EXERCISE GOAL
Once the line holding "evGW0@PBEsol run on" is found in the listing below, write it out and each later line exactly, up to and including the one holding "DFT (r2SCAN) run on AuIn".

DATA UNDER STUDY
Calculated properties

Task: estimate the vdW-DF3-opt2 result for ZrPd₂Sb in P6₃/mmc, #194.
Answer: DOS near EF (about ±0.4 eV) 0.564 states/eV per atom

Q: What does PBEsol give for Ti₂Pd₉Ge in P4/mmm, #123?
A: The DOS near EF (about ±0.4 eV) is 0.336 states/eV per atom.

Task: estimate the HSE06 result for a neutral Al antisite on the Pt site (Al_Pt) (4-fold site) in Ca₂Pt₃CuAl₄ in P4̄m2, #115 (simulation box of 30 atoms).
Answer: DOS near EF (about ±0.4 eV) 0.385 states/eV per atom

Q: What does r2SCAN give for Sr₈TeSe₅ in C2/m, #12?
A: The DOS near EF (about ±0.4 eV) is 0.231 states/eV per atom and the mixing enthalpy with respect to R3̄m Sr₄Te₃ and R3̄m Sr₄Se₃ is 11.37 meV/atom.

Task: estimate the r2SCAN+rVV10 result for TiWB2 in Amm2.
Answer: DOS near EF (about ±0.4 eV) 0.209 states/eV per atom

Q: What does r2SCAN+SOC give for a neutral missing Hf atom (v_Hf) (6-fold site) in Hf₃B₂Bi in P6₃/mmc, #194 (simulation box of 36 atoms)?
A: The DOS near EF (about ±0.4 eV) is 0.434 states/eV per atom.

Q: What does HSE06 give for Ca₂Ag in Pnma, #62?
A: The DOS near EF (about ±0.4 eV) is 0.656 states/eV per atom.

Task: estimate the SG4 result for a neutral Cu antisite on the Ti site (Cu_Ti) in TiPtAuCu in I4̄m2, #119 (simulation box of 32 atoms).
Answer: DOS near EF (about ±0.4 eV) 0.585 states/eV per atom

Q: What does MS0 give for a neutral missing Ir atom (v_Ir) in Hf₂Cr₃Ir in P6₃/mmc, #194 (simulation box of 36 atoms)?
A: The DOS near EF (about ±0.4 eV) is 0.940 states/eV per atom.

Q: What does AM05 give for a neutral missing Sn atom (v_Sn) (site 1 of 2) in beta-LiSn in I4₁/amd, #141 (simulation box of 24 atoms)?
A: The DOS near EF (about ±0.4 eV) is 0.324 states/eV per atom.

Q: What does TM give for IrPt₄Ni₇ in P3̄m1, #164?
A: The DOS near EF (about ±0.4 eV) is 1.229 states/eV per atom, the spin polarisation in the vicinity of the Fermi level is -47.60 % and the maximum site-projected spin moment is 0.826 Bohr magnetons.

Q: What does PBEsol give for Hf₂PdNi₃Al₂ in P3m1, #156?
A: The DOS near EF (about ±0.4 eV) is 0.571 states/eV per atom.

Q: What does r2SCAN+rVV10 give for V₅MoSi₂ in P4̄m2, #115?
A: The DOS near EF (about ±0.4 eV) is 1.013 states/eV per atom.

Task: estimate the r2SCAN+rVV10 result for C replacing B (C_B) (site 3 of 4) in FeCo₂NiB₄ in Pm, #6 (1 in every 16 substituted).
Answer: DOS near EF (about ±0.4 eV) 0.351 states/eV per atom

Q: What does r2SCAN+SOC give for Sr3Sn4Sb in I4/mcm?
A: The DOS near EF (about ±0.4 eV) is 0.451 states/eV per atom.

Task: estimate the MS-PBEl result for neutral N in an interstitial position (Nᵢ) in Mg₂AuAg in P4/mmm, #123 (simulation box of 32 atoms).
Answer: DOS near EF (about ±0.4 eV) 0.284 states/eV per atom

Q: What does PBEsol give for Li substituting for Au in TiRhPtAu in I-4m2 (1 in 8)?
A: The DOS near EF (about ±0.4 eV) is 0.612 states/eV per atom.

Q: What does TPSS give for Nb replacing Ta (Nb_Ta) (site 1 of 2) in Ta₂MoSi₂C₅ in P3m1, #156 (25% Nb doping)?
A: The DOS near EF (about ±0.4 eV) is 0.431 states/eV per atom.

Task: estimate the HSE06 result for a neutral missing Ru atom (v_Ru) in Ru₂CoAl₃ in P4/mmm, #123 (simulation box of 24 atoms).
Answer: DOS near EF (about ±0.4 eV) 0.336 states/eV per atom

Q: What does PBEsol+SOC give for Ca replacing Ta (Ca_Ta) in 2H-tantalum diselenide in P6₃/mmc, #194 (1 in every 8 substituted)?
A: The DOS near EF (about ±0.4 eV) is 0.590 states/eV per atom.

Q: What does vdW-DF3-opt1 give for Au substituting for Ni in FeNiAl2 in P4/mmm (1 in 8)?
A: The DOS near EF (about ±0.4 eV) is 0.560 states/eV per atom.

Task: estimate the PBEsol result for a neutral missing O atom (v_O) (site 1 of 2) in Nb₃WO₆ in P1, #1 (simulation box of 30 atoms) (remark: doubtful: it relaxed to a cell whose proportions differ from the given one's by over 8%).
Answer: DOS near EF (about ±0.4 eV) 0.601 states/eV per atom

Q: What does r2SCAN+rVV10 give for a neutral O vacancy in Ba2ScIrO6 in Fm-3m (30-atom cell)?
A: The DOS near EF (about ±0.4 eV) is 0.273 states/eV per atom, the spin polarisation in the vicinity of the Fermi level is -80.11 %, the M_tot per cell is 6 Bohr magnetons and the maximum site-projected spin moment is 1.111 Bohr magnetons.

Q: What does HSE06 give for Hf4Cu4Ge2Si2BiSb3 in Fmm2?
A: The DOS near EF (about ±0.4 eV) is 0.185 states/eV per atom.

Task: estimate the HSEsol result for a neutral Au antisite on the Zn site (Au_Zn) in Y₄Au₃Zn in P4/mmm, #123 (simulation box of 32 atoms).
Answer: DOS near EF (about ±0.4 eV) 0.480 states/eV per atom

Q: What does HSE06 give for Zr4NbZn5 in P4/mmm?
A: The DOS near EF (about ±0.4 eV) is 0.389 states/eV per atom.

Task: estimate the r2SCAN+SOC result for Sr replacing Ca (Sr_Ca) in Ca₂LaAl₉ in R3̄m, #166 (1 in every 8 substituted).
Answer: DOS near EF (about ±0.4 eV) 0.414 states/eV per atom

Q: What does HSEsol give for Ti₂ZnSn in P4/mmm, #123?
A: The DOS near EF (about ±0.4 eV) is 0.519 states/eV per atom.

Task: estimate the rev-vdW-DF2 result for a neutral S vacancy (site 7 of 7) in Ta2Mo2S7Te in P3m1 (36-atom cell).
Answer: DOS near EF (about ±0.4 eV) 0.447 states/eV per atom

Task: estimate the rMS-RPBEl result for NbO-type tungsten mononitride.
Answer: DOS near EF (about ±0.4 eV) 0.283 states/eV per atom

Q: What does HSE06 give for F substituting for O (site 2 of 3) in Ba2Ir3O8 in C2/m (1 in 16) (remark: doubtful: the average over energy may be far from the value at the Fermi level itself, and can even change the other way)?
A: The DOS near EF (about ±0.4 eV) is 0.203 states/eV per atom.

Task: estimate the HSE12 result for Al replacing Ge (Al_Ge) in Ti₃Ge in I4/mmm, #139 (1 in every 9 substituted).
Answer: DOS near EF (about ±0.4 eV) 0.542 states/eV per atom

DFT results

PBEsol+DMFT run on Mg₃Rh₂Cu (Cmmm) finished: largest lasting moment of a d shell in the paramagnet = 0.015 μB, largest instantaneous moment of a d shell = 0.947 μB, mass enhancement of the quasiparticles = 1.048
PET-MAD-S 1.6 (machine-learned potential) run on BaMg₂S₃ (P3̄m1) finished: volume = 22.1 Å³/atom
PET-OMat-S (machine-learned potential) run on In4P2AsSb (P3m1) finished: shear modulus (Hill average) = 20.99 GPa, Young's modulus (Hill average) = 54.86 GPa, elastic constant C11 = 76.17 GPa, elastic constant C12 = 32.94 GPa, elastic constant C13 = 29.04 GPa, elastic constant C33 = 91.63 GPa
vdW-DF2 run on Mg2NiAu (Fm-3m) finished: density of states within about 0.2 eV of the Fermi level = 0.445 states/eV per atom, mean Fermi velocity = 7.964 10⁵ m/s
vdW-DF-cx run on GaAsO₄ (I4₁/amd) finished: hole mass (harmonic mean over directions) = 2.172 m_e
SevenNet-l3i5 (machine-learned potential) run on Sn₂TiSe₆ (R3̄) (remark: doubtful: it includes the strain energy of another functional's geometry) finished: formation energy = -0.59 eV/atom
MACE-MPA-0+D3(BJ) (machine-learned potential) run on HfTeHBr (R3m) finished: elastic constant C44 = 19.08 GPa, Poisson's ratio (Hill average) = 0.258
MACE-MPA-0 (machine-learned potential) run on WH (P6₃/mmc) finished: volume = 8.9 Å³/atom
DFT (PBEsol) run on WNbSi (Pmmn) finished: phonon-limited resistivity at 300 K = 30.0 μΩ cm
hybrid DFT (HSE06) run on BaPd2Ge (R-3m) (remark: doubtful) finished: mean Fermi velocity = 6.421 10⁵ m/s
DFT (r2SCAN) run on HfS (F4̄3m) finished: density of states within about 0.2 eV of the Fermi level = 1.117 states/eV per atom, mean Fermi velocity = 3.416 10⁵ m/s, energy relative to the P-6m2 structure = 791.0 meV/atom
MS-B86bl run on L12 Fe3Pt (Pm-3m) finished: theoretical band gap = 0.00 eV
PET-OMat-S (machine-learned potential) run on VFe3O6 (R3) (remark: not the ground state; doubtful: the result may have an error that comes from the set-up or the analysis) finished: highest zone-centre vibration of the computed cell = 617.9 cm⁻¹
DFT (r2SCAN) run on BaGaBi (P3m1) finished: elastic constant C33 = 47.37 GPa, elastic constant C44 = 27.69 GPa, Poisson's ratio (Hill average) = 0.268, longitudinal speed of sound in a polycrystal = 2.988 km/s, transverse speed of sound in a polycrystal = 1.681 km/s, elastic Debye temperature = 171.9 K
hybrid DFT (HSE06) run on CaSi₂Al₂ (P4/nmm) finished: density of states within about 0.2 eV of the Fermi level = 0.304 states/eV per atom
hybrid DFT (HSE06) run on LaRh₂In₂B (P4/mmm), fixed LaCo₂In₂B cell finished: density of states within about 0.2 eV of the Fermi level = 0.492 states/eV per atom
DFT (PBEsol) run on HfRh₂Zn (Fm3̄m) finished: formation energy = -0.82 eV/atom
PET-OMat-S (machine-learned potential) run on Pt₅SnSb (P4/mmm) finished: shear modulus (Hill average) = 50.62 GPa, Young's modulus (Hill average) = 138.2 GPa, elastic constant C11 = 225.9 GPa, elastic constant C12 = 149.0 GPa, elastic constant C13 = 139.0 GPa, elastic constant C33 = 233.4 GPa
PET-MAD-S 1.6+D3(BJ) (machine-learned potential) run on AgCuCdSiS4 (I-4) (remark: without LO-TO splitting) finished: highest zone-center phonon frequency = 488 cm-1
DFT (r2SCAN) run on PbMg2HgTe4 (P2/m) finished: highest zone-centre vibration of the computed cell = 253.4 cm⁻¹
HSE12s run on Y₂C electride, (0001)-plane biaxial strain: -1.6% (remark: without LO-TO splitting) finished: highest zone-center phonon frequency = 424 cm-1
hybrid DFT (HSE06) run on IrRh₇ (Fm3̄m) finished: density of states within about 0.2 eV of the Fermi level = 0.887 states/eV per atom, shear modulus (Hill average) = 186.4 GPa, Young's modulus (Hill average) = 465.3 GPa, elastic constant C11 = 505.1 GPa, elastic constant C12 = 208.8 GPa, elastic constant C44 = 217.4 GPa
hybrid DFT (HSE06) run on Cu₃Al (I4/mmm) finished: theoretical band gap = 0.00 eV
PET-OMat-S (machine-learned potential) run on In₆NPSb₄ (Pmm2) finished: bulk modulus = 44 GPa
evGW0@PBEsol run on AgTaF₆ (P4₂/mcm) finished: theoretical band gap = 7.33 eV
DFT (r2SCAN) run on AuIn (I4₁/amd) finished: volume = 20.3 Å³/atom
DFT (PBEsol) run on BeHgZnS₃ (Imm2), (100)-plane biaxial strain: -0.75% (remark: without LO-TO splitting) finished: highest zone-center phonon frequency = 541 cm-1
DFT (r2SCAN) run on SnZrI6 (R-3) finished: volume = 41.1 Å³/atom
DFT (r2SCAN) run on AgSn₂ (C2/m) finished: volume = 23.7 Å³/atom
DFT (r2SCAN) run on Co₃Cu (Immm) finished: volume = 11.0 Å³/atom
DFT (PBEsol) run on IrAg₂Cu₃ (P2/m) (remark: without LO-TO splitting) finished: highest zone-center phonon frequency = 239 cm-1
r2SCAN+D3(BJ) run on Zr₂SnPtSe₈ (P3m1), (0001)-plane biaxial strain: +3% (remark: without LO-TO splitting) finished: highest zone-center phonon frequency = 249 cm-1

WRITTEN SOLUTION
evGW0@PBEsol run on AgTaF₆ (P4₂/mcm) finished: theoretical band gap = 7.33 eV
DFT (r2SCAN) run on AuIn (I4₁/amd) finished: volume = 20.3 Å³/atom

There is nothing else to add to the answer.